Each line in the listing below needs to be transcribed exactly.

— Recorded data —
•••
Mg -12.719 -6.365 -6.397
O -10.617 -6.38 -6.385
Mg -8.496 -6.384 -6.365
O -6.377 -6.403 -6.401
Mg -4.284 -6.411 -6.406
Mg -6.404 -4.37 -6.399
Mg -10.609 -4.273 -6.393
O -8.475 -4.281 -6.379
O -12.731 -8.48 -6.34
O -8.483 -8.491 -6.307
O -2.097 -6.388 -6.323
O -6.363 -1.933 -5.95
O -6.454 -4.44 -4.25
Mg -8.473 -12.629 -4.25
Mg -10.511 -10.579 -4.249
O -8.473 -10.582 -4.249
Mg -6.383 -10.579 -4.25
Mg -12.481 -8.489 -4.249
O -10.54 -8.473 -4.249
Mg -8.472 -8.49 -4.249
O -6.386 -8.503 -4.249
Mg -4.327 -8.514 -4.25
Mg -6.405 -6.456 -4.248
O -4.281 -6.518 -4.248
Mg -10.546 -6.389 -4.249
O -8.489 -6.399 -4.249
Mg -2.247 -6.233 -4.249
Cd -4.107 -4.366 -4.25
Mg -8.511 -4.334 -4.248
O -1.963 -4.194 -4.249
Mg -5.846 -2.683 -4.24
O -4.068 -2.001 -4.246
O -8.483 -8.491 -2.191
Mg -8.475 -10.596 -2.131
Mg -10.573 -8.478 -2.11
Mg -6.375 -8.496 -2.134
Mg -8.495 -6.383 -2.131
O -6.377 -6.4 -2.097
Mg -6.405 -4.364 -2.096
Mg -4.159 -2.075 -2.097
O -2.085 -2.096 -2.088
O -4.272 -4.213 -2.047
Mg -4.24 -4.235 -0.019

Mg in place of one O atom (Cd4Mg61O63, charge +3, atomic moments summing to 0.5 μB), loosely relaxed in r2SCAN:
128
Lattice="-8.4937 -8.4937 0 -8.4937 0 -8.4937 0 -8.4937 -8.4937" pbc="T T T"
O -12.749 -12.73 -14.975
O -14.872 -14.882 -14.883
O -10.617 -10.614 -14.851
Mg -12.757 -14.82 -14.822
Mg -8.548 -10.634 -14.777
O -8.472 -8.494 -14.748
Mg -6.38 -8.474 -14.654
O -12.748 -14.973 -12.731
O -14.982 -12.72 -12.723
Cd -12.745 -12.744 -12.746
O -10.513 -12.732 -12.732
Mg -8.51 -12.728 -12.73
Mg -10.595 -10.591 -12.746
O -8.508 -10.608 -12.721
Mg -6.396 -10.599 -12.695
O -12.759 -10.483 -12.724
O -10.638 -8.49 -12.717
Mg -8.502 -8.484 -12.713
O -6.367 -8.488 -12.688
Mg -4.233 -8.486 -12.696
Mg -10.601 -6.382 -12.737
O -8.495 -6.369 -12.733
Mg -6.398 -6.377 -12.703
Mg -12.656 -10.706 -10.708
O -8.493 -8.492 -10.727
O -10.617 -14.85 -10.615
Mg -8.549 -14.775 -10.635
Mg -10.595 -12.744 -10.592
O -8.508 -12.719 -10.61
Mg -6.396 -12.694 -10.601
O -14.892 -10.565 -10.567
O -10.647 -10.595 -10.597
Mg -8.489 -10.625 -10.626
O -6.367 -10.609 -10.61
Mg -4.237 -10.589 -10.59
Mg -10.579 -8.483 -10.633
Mg -6.331 -8.496 -10.622
O -4.218 -8.493 -10.608
Mg -2.131 -8.489 -10.621
O -10.646 -6.385 -10.601
Mg -8.49 -6.363 -10.637
O -6.366 -6.381 -10.612
Mg -4.24 -6.403 -10.592
Mg -6.403 -4.301 -10.603
Mg -10.608 -4.238 -10.607
O -8.492 -4.247 -10.603
O -12.759 -12.721 -10.484
O -12.928 -8.471 -10.492
Mg -14.168 -9.331 -9.338
O -8.473 -14.747 -8.495
Mg -6.38 -14.654 -8.475
O -10.639 -12.714 -8.491
Mg -8.502 -12.712 -8.486
O -6.367 -12.688 -8.49
Mg -4.233 -12.695 -8.488
O -8.492 -10.726 -8.493
Mg -10.577 -10.631 -8.484
Mg -6.331 -10.621 -8.497
O -4.218 -10.607 -8.494
Mg -2.13 -10.619 -8.49
O -12.931 -10.483 -8.472
Cd -16.856 -8.487 -8.487
O -10.629 -8.497 -8.499
Cd -8.427 -8.499 -8.501
O -6.218 -8.498 -8.498
Mg -4.202 -8.499 -8.5
O -2.146 -8.494 -8.496
O -12.782 -6.366 -8.469
Mg -6.338 -6.405 -8.498
O -4.217 -6.391 -8.495
Mg -2.125 -6.366 -8.488
Mg -10.574 -6.3 -8.495
O -8.507 -6.271 -8.495
O -6.372 -4.398 -8.478
Mg -8.564 -4.308 -8.5
Mg -4.233 -4.332 -8.487
O -10.62 -4.243 -8.49
O -8.482 -2.256 -8.466
Mg -12.427 -8.269 -8.266
Mg -6.568 -2.591 -8.197
O -4.275 -4.226 -6.494
Mg -10.602 -12.736 -6.383
O -8.496 -12.732 -6.371
Mg -6.398 -12.702 -6.379
O -10.646 -10.6 -6.386
Mg -8.49 -10.635 -6.364
O -6.366 -10.611 -6.382
Mg -4.24 -10.591 -6.404
O -12.781 -8.467 -6.364
Mg -6.337 -8.497 -6.406
O -4.216 -8.494 -6.392
Mg -2.124 -8.487 -6.367
O -10.633 -6.375 -6.376
Mg -8.503 -6.361 -6.363
O -6.365 -6.382 -6.384
Mg -4.226 -6.405 -6.406
O -2.121 -6.365 -6.366
Mg -10.607 -4.239 -6.377
O -8.486 -4.247 -6.373
Mg -10.573 -8.494 -6.301
O -8.506 -8.493 -6.273
Mg -0.011 -6.332 -6.333
Mg -6.39 -4.347 -6.304
O -6.402 -2.115 -6.325
Mg -4.26 -2.099 -6.343
O -6.373 -8.476 -4.4
Mg -6.389 -6.302 -4.35
Mg -6.403 -10.601 -4.303
Mg -8.565 -8.498 -4.311
Mg -4.233 -8.485 -4.331
Mg -10.608 -10.606 -4.239
O -8.493 -10.602 -4.248
O -10.62 -8.49 -4.245
O -4.275 -6.492 -4.228
Mg -10.607 -6.376 -4.24
O -8.486 -6.372 -4.248
O -6.491 -4.24 -4.243
Cd -4.236 -4.237 -4.239
O -2.011 -4.245 -4.245
Mg -0.008 -4.245 -4.246
O -4.255 -1.998 -4.246
Mg -6.573 -8.193 -2.595
O -8.484 -8.464 -2.257
Mg -0.024 -2.155 -2.156
O -6.402 -6.324 -2.116
Mg -4.26 -6.343 -2.1
O -2.108 -2.12 -2.121
O -4.254 -4.245 -1.999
•••
— Result of the task —
Mg -12.719 -6.365 -6.397
O -10.617 -6.38 -6.385
Mg -8.496 -6.384 -6.365
O -6.377 -6.403 -6.401
Mg -4.284 -6.411 -6.406
Mg -6.404 -4.37 -6.399
Mg -10.609 -4.273 -6.393
O -8.475 -4.281 -6.379
O -12.731 -8.48 -6.34
O -8.483 -8.491 -6.307
O -2.097 -6.388 -6.323
O -6.363 -1.933 -5.95
O -6.454 -4.44 -4.25
Mg -8.473 -12.629 -4.25
Mg -10.511 -10.579 -4.249
O -8.473 -10.582 -4.249
Mg -6.383 -10.579 -4.25
Mg -12.481 -8.489 -4.249
O -10.54 -8.473 -4.249
Mg -8.472 -8.49 -4.249
O -6.386 -8.503 -4.249
Mg -4.327 -8.514 -4.25
Mg -6.405 -6.456 -4.248
O -4.281 -6.518 -4.248
Mg -10.546 -6.389 -4.249
O -8.489 -6.399 -4.249
Mg -2.247 -6.233 -4.249
Cd -4.107 -4.366 -4.25
Mg -8.511 -4.334 -4.248
O -1.963 -4.194 -4.249
Mg -5.846 -2.683 -4.24
O -4.068 -2.001 -4.246
O -8.483 -8.491 -2.191
Mg -8.475 -10.596 -2.131
Mg -10.573 -8.478 -2.11
Mg -6.375 -8.496 -2.134
Mg -8.495 -6.383 -2.131
O -6.377 -6.4 -2.097
Mg -6.405 -4.364 -2.096
Mg -4.159 -2.075 -2.097
O -2.085 -2.096 -2.088
O -4.272 -4.213 -2.047
Mg -4.24 -4.235 -0.019

Mg in place of one O atom (Cd4Mg61O63, charge +3, atomic moments summing to 0.5 μB), loosely relaxed in r2SCAN:
128
Lattice="-8.4937 -8.4937 0 -8.4937 0 -8.4937 0 -8.4937 -8.4937" pbc="T T T"
O -12.749 -12.73 -14.975
O -14.872 -14.882 -14.883
O -10.617 -10.614 -14.851
Mg -12.757 -14.82 -14.822
Mg -8.548 -10.634 -14.777
O -8.472 -8.494 -14.748
Mg -6.38 -8.474 -14.654
O -12.748 -14.973 -12.731
O -14.982 -12.72 -12.723
Cd -12.745 -12.744 -12.746
O -10.513 -12.732 -12.732
Mg -8.51 -12.728 -12.73
Mg -10.595 -10.591 -12.746
O -8.508 -10.608 -12.721
Mg -6.396 -10.599 -12.695
O -12.759 -10.483 -12.724
O -10.638 -8.49 -12.717
Mg -8.502 -8.484 -12.713
O -6.367 -8.488 -12.688
Mg -4.233 -8.486 -12.696
Mg -10.601 -6.382 -12.737
O -8.495 -6.369 -12.733
Mg -6.398 -6.377 -12.703
Mg -12.656 -10.706 -10.708
O -8.493 -8.492 -10.727
O -10.617 -14.85 -10.615
Mg -8.549 -14.775 -10.635
Mg -10.595 -12.744 -10.592
O -8.508 -12.719 -10.61
Mg -6.396 -12.694 -10.601
O -14.892 -10.565 -10.567
O -10.647 -10.595 -10.597
Mg -8.489 -10.625 -10.626
O -6.367 -10.609 -10.61
Mg -4.237 -10.589 -10.59
Mg -10.579 -8.483 -10.633
Mg -6.331 -8.496 -10.622
O -4.218 -8.493 -10.608
Mg -2.131 -8.489 -10.621
O -10.646 -6.385 -10.601
Mg -8.49 -6.363 -10.637
O -6.366 -6.381 -10.612
Mg -4.24 -6.403 -10.592
Mg -6.403 -4.301 -10.603
Mg -10.608 -4.238 -10.607
O -8.492 -4.247 -10.603
O -12.759 -12.721 -10.484
O -12.928 -8.471 -10.492
Mg -14.168 -9.331 -9.338
O -8.473 -14.747 -8.495
Mg -6.38 -14.654 -8.475
O -10.639 -12.714 -8.491
Mg -8.502 -12.712 -8.486
O -6.367 -12.688 -8.49
Mg -4.233 -12.695 -8.488
O -8.492 -10.726 -8.493
Mg -10.577 -10.631 -8.484
Mg -6.331 -10.621 -8.497
O -4.218 -10.607 -8.494
Mg -2.13 -10.619 -8.49
O -12.931 -10.483 -8.472
Cd -16.856 -8.487 -8.487
O -10.629 -8.497 -8.499
Cd -8.427 -8.499 -8.501
O -6.218 -8.498 -8.498
Mg -4.202 -8.499 -8.5
O -2.146 -8.494 -8.496
O -12.782 -6.366 -8.469
Mg -6.338 -6.405 -8.498
O -4.217 -6.391 -8.495
Mg -2.125 -6.366 -8.488
Mg -10.574 -6.3 -8.495
O -8.507 -6.271 -8.495
O -6.372 -4.398 -8.478
Mg -8.564 -4.308 -8.5
Mg -4.233 -4.332 -8.487
O -10.62 -4.243 -8.49
O -8.482 -2.256 -8.466
Mg -12.427 -8.269 -8.266
Mg -6.568 -2.591 -8.197
O -4.275 -4.226 -6.494
Mg -10.602 -12.736 -6.383
O -8.496 -12.732 -6.371
Mg -6.398 -12.702 -6.379
O -10.646 -10.6 -6.386
Mg -8.49 -10.635 -6.364
O -6.366 -10.611 -6.382
Mg -4.24 -10.591 -6.404
O -12.781 -8.467 -6.364
Mg -6.337 -8.497 -6.406
O -4.216 -8.494 -6.392
Mg -2.124 -8.487 -6.367
O -10.633 -6.375 -6.376
Mg -8.503 -6.361 -6.363
O -6.365 -6.382 -6.384
Mg -4.226 -6.405 -6.406
O -2.121 -6.365 -6.366
Mg -10.607 -4.239 -6.377
O -8.486 -4.247 -6.373
Mg -10.573 -8.494 -6.301
O -8.506 -8.493 -6.273
Mg -0.011 -6.332 -6.333
Mg -6.39 -4.347 -6.304
O -6.402 -2.115 -6.325
Mg -4.26 -2.099 -6.343
O -6.373 -8.476 -4.4
Mg -6.389 -6.302 -4.35
Mg -6.403 -10.601 -4.303
Mg -8.565 -8.498 -4.311
Mg -4.233 -8.485 -4.331
Mg -10.608 -10.606 -4.239
O -8.493 -10.602 -4.248
O -10.62 -8.49 -4.245
O -4.275 -6.492 -4.228
Mg -10.607 -6.376 -4.24
O -8.486 -6.372 -4.248
O -6.491 -4.24 -4.243
Cd -4.236 -4.237 -4.239
O -2.011 -4.245 -4.245
Mg -0.008 -4.245 -4.246
O -4.255 -1.998 -4.246
Mg -6.573 -8.193 -2.595
O -8.484 -8.464 -2.257
Mg -0.024 -2.155 -2.156
O -6.402 -6.324 -2.116
Mg -4.26 -6.343 -2.1
O -2.108 -2.12 -2.121
O -4.254 -4.245 -1.999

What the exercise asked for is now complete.